- _GOAL OF THE EXERCISE_:
From the data below, set down exactly the lines between the one holding "face) 2.60 e |" and the one holding "separately) 0.92 eV |", inclusive, and no others.

%%

| compound | symmetry | system | theory | remark | result |
|---|---|---|---|---|---|
| process CF(g) + e⁻ → C⁺(g) + F(g) + 2e⁻ | - | - | CCSD(T)//ωB97X-D3(BJ) | not checked against measurements | thermochemical threshold energy at 0 K 16.81 eV |
| Ruddlesden-Popper form of Ba<sub>3</sub>Hf<sub>2</sub>O<sub>7</sub> | - | SG I4/mmm, stress = 0, ideal RP axes a ≤ b | LDA | this method missed its lab check | lattice constant a 4.124 Å; lattice constant b 4.124 Å; lattice constant c 21.445 Å; volume per formula unit 182.32 Å³ |
| CoSi2 | Fm-3m | free-standing 1.23 nm thick (111) film, 12 atomic layers, both faces Si-terminated and cut 0.77 Å above the next Co layer, with 8.2 O atoms/nm² adsorbed in an ordered layer on the top face, 300 K, current along [10-1] | r2SCAN | not checked against measurements | ballistic conductance per width (Fermi level shifted by -0.2 eV) 12.5 G₀/nm; ballistic conductance per width (Fermi level shifted by -0.1 eV) 12.3 G₀/nm; ballistic conductance per width (Fermi level shifted by +0.1 eV) 12.0 G₀/nm; ballistic conductance per width (Fermi level shifted by +0.2 eV) 11.1 G₀/nm |
| amorphous In-Ga oxide (In:Ga = 1:1) | - | O atom (bonded to 2 In and 1 Ga; 2.72 Å from the defect) at interstitial H (charge -1; as H on metal; nearest metals In at 1.8 Å, Ga at 2.3 Å, Ga at 2.9 Å, In at 3.0 Å and Ga at 3.2 Å) | r2SCAN | such values missed their lab check; a learned potential made the glass; usually not the lowest form at this charge | quadrupole coupling C_Q of ¹⁷O 5.02 MHz; field-gradient asymmetry η 0.81 |
| perovskite SrTiO3 with 1 Ba for Sr in 4 formula units | - | (110) film at +2% biaxial strain, space group Pm | LDA | not checked against measurements; for one orientation of the dopants | strain energy relative to the stress-free cell 46.9 meV per formula unit; mean in-plane stress (positive if tensile) 6.1 GPa |
| gas-phase reaction Al(CH3CH(CH3)O)(CH3)2 → Al(CH3)2 + CH3CH(CH3)O | - | - | ωB97M(2)//PBE0-D3(BJ) | not checked against measurements | reaction enthalpy at 298 K 497.7 kJ/mol |
| monoclinic β-Ga<sub>2</sub>O<sub>3</sub> (C2/m) with 8.33% of the Ga atoms replaced by Ge (3.2×10²¹ cm⁻³) | - | periodically repeated neutral dopants, site with 4 O neighbors and point symmetry m, r2SCAN lattice constants of the pristine host, no SOC | HSE06 on r2SCAN geometries | not checked against measurements; another form is close in energy, and other methods may prefer it | band velocity relative to the undoped band's (corrected for the array's band folding, at the Fermi surface) 1.1; spectral weight kept by the unfolded band (at the Fermi surface) 82 %; share of the band on Ge (at the Fermi surface) 15 %; share of the band on the replaced atom before doping (at the Fermi surface) 3.6 % |
| amorphous SiO<sub>2</sub> surface with OH at an areal density of 4.1 nm⁻² | - | F atom (in a molecule with no bond to the surface; bonded to Cl; accepting an H bond from O; one of 2 alike) of intact adsorbed ClF3, at a coverage of 0.69/nm² | PBEsol ΔSCF on r2SCAN+rVV10 geometries | not checked against measurements; one small patch, and a learned potential made the glass; the surface is metastable, as it has a lower form | core-level F 1s binding-energy shift (relative to F bonded to Cl in gaseous ClF3, 1.71 Å from its heavy neighbour) -1.48 eV |
| gaseous SiH2(NiPr2) | - | name: (diisopropylamido)dihydridosilicon | ωB97M-V//ωB97X-D3(BJ) | - | Si 3p share of the extra electron's orbital in the relaxed anion 68 %; Si 3s share of the extra electron's orbital in the relaxed anion 18 %; H 1s share of the extra electron's orbital in the relaxed anion 7 %; root-mean-square radius of the extra electron's orbital in the relaxed anion 1.8 Å |
| gaseous Ta(CH3O)5 | - | 10 Pa in 100 Pa of N2 | PBE0-D3(BJ) | not checked against measurements | log10 of the equilibrium fraction of formula units that are monomers (100 °C) -1.8; log10 of the equilibrium fraction of formula units that are monomers (200 °C) -0.1; log10 of the equilibrium fraction of formula units that are monomers (300 °C) 0.0; log10 of the equilibrium fraction of formula units that are monomers (400 °C) 0.0 |
| D022 Al<sub>3</sub>Ti | - | DFT-r2SCAN optimised crystal structure | r2SCAN + Boltzmann transport with a constant mean free path | not checked against measurements | transverse orbital magnetoresistance Δρ/ρ (averaged over three axes, with field times mean free path at 100 T nm) 0.54 %; transverse orbital magnetoresistance Δρ/ρ (averaged over three axes, with field times mean free path at 1000 T nm) 22 %; longitudinal orbital magnetoresistance Δρ/ρ (averaged over three axes, with field times mean free path at 100 T nm) 0.23 %; longitudinal orbital magnetoresistance Δρ/ρ (averaged over three axes, with field times mean free path at 1000 T nm) 8.4 % |
| Si(111) capped by a monolayer of H, one on each topmost Si | - | etch step (*Si)SiF3 + F2(g) → *SiF + SiF4(g) (F2 breaking the last Si-Si back bond; once the site has reacted with 2 HF), 1.15 nm² surface cell | r2SCAN+rVV10 | - | zero-point correction to the reaction energy (from the separated reactants to the separated products) 0.06 eV |
| SiClCH3 adsorbate on the silicon-terminated (112) face of tetragonal-phase MoSi2 | - | - | r2SCAN+rVV10//rev-vdW-DF2 | the same calculation in rev-vdW-DF2 missed its lab check | formation energy (against CH4(g), SiH4(g), HCl(g) and H2(g)) -1.42 eV |
| amorphous 4:2:3 indium-gallium-zinc oxide | - | In atom (bonded to 5 O; 3.22 Å from the defect) at interstitial H (charge -1; as H on metal; nearest metals In at 1.9 Å, In at 1.9 Å, Ga at 2.8 Å, Ga at 2.9 Å and In at 3.2 Å) | HSE06 on r2SCAN geometries | such values missed their lab check, which had only other elements; a learned potential made the glass; usually not the lowest form at this charge | quadrupole coupling C_Q of ¹¹⁵In -242 MHz |
| hydroxylated wurtzite ZnO(0001), with 5.6 bridging OH per nm², after adsorbing 0.9 HCl per nm² | - | 1.08 nm² cell | rev-vdW-DF2//r2SCAN+rVV10 | a rebuilt layer, which a real surface needn't reach; the polar slab has an unscreened field | shift of the vacuum level from the unmodified surface (against the potential deep in the slab) 1.23 eV |
| NiO(100) at zero adsorbate coverage | - | reaction Ni* + Hacac(g) → Ni(acac)* + H* (on O) at a top Ni atom (originally bonded to 5 O), 1.38 nm² surface cell | rev-vdW-DF2//r2SCAN+rVV10 | not checked against measurements | reaction energy of the ligand's uptake -0.98 eV |
| Pca2_1 Hf<sub>0.5</sub>Zr<sub>0.5</sub>O<sub>2</sub> (001) slab in vacuum (7 cation layers) | - | bulk P ∥ c, alternating Hf/Zr planes, unpassivated, faces labeled by P as cut | r2SCAN+rVV10 | not checked against measurements; the film left that phase as it relaxed, and what it became depends on the search | mean cation Bader charge in cation layer 7 (counted from the polarization's positive face) 2.60 e |
| a-SiC:H (42 at.% H, Si<sub>40</sub>C<sub>44</sub>H<sub>60</sub>) | - | reaction Si-Si + H2 → Si-H + H-Si of one molecule with one Si-Si bond, at one 2.29 Å bond picked for a low transition state, with the attacked Si bonded to 2 C and 2 Si, and the leaving Si to 1 H, 2 C and 1 Si at angles of 94°, 107° and 116° to the bond, at the transition state | r2SCAN+rVV10 | the glass is a bond-switching model; other bonds change too | Bader charge of the attacked Si 1.44 e; Bader charge of the leaving Si 2.19 e; Bader charge of the molecule's attacking H -0.16 e; Bader charge of the transferred H -0.39 e |
| RuCl2(CO)3(ad) + SiCl3(ad) → RuCl(CO)3(ad) + SiCl4(ad) on RuSi(110) (CsCl prototype, Ru/Si termination) | - | - | rev-vdW-DF2 | this method puts whole depositions too far uphill | reaction energy (each species adsorbed separately) 0.92 eV |
| interstitial O in non-crystalline In-Zn oxide of metal ratio In:Zn = 1:2 | - | site that forms a peroxide in charge state 0, with O–In bond lengths of 2.23 and 2.32 Å for one O and 2.19, 2.29 and 2.41 Å for the other | r2SCAN | a learned potential made the glass; not checked against measurements, and a related check on crystals missed; a single hole may be bound too weakly; one site in one model | transition level below conduction band (0/-1) 0.45 eV; transition level below conduction band (-1/-2) 0.71 eV; transition level above valence band (0/-1) 0.66 eV; transition level above valence band (-1/-2) 0.40 eV |
| amorphous InGaZnO<sub>4</sub> (a-InGaZnO<sub>4</sub>) | - | O atom (neighbours Ga at 1.87 Å (which has 4 O), In at 2.07 Å (5 O), In at 2.13 Å (4 O); 3.26 Å from the defect) at an O vacancy (charge 0; the missing O was bonded to 2 In and 1 Ga; nearest metals In at 1.9 Å, In at 1.9 Å, Ga at 3.0 Å, In at 3.1 Å and Ga at 3.5 Å) | HSE06 ΔSCF on r2SCAN geometries | not checked against measurements; a learned potential made the glass | core-level O 1s binding-energy shift (relative to its element's mean in the defect-free film) -0.46 eV |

%%

- _RESULT_:
| Pca2_1 Hf<sub>0.5</sub>Zr<sub>0.5</sub>O<sub>2</sub> (001) slab in vacuum (7 cation layers) | - | bulk P ∥ c, alternating Hf/Zr planes, unpassivated, faces labeled by P as cut | r2SCAN+rVV10 | not checked against measurements; the film left that phase as it relaxed, and what it became depends on the search | mean cation Bader charge in cation layer 7 (counted from the polarization's positive face) 2.60 e |
| a-SiC:H (42 at.% H, Si<sub>40</sub>C<sub>44</sub>H<sub>60</sub>) | - | reaction Si-Si + H2 → Si-H + H-Si of one molecule with one Si-Si bond, at one 2.29 Å bond picked for a low transition state, with the attacked Si bonded to 2 C and 2 Si, and the leaving Si to 1 H, 2 C and 1 Si at angles of 94°, 107° and 116° to the bond, at the transition state | r2SCAN+rVV10 | the glass is a bond-switching model; other bonds change too | Bader charge of the attacked Si 1.44 e; Bader charge of the leaving Si 2.19 e; Bader charge of the molecule's attacking H -0.16 e; Bader charge of the transferred H -0.39 e |
| RuCl2(CO)3(ad) + SiCl3(ad) → RuCl(CO)3(ad) + SiCl4(ad) on RuSi(110) (CsCl prototype, Ru/Si termination) | - | - | rev-vdW-DF2 | this method puts whole depositions too far uphill | reaction energy (each species adsorbed separately) 0.92 eV |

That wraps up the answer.